### WHAT YOU NEED TO DO
Starting at the first line of the records below, transcribe each line exactly, ending with the line that contains "Pt2ZnGa2; P-3m1; Ag".

### DATA EXTRACTS
------------------------------
Compound; Space group; Case; Method; Remark; Result
tetragonal Pd3RhCa2Ge4; P-4m2, no. 115; Li_Pd center (5-fold site), 8.33% Li-doped; vdW-DF3-opt1; -; DOS within ~0.4 eV of EF 0.441 states/eV per atom
hexagonal ZnNi6Mn; P-6m2, no. 187; V_Ni^× center (site 1 of 2), 24 atoms/cell; HSE12s; -; "DOS within ~0.4 eV of EF 0.271 states/eV per atom; spin polarization ratio near the Fermi energy -11.13 %; total magnetic moment per cell 28.83 Bohr magnetons; largest local magnetic moment (spin contribution) 4.272 Bohr magnetons"
rhombohedral Ni9ZrMg2; R-3m, no. 166; Ta_Zr center, 1 in every 4 substituted; r²SCAN; -; DOS within ~0.4 eV of EF 0.878 states/eV per atom
A15 IrNb3; -; Pb_Ir center, 1 in every 8 substituted; vdW-DF3-opt2; -; DOS within ~0.4 eV of EF 0.853 states/eV per atom
tetragonal Ru2SrP2; I4/mmm, no. 139; Ir_Ru center, 1 in every 10 substituted; r²SCAN; -; DOS within ~0.4 eV of EF 0.311 states/eV per atom
monoclinic Y6As5S; C2/m, no. 12; V_Y^× center (site 1 of 2), 36 atoms/cell; HSE; -; DOS within ~0.4 eV of EF 0.081 states/eV per atom
Pt2ZnGa2; P-3m1; Ag substituting for Zn, 1 in 6; optB86b-vdW; -; DOS within ~0.4 eV of EF 0.325 states/eV per atom
tetragonal IrMoO6; P4/mnc, no. 128; Pt_Ir center, 1 in every 4 substituted; HISS; doubtful: the cell isn't fully relaxed; DOS within ~0.4 eV of EF 0.106 states/eV per atom
hexagonal Rh3W; P63/mmc, no. 194; -; WC; -; DOS within ~0.4 eV of EF 0.717 states/eV per atom
Mg4PtSi2; R-3m; -; DFT-LDA; -; DOS within ~0.4 eV of EF 0.349 states/eV per atom
cubic Al7Cr; Fm-3m, no. 225; Cr_Al^× center (next to 12 Al), 32 atoms/cell; MS1; -; "DOS within ~0.4 eV of EF 0.389 states/eV per atom; spin polarization ratio near the Fermi energy 3.36 %; largest local magnetic moment (spin contribution) 3.289 Bohr magnetons"
tetragonal InMg4Sr2Ge3; P-4m2, no. 115; V_Ge^× center (4-fold site), 30 atoms/cell; r2SCAN+D3(BJ); -; DOS within ~0.4 eV of EF 0.247 states/eV per atom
------------------------------
### FINISHED EXERCISE
Compound; Space group; Case; Method; Remark; Result
tetragonal Pd3RhCa2Ge4; P-4m2, no. 115; Li_Pd center (5-fold site), 8.33% Li-doped; vdW-DF3-opt1; -; DOS within ~0.4 eV of EF 0.441 states/eV per atom
hexagonal ZnNi6Mn; P-6m2, no. 187; V_Ni^× center (site 1 of 2), 24 atoms/cell; HSE12s; -; "DOS within ~0.4 eV of EF 0.271 states/eV per atom; spin polarization ratio near the Fermi energy -11.13 %; total magnetic moment per cell 28.83 Bohr magnetons; largest local magnetic moment (spin contribution) 4.272 Bohr magnetons"
rhombohedral Ni9ZrMg2; R-3m, no. 166; Ta_Zr center, 1 in every 4 substituted; r²SCAN; -; DOS within ~0.4 eV of EF 0.878 states/eV per atom
A15 IrNb3; -; Pb_Ir center, 1 in every 8 substituted; vdW-DF3-opt2; -; DOS within ~0.4 eV of EF 0.853 states/eV per atom
tetragonal Ru2SrP2; I4/mmm, no. 139; Ir_Ru center, 1 in every 10 substituted; r²SCAN; -; DOS within ~0.4 eV of EF 0.311 states/eV per atom
monoclinic Y6As5S; C2/m, no. 12; V_Y^× center (site 1 of 2), 36 atoms/cell; HSE; -; DOS within ~0.4 eV of EF 0.081 states/eV per atom
Pt2ZnGa2; P-3m1; Ag substituting for Zn, 1 in 6; optB86b-vdW; -; DOS within ~0.4 eV of EF 0.325 states/eV per atom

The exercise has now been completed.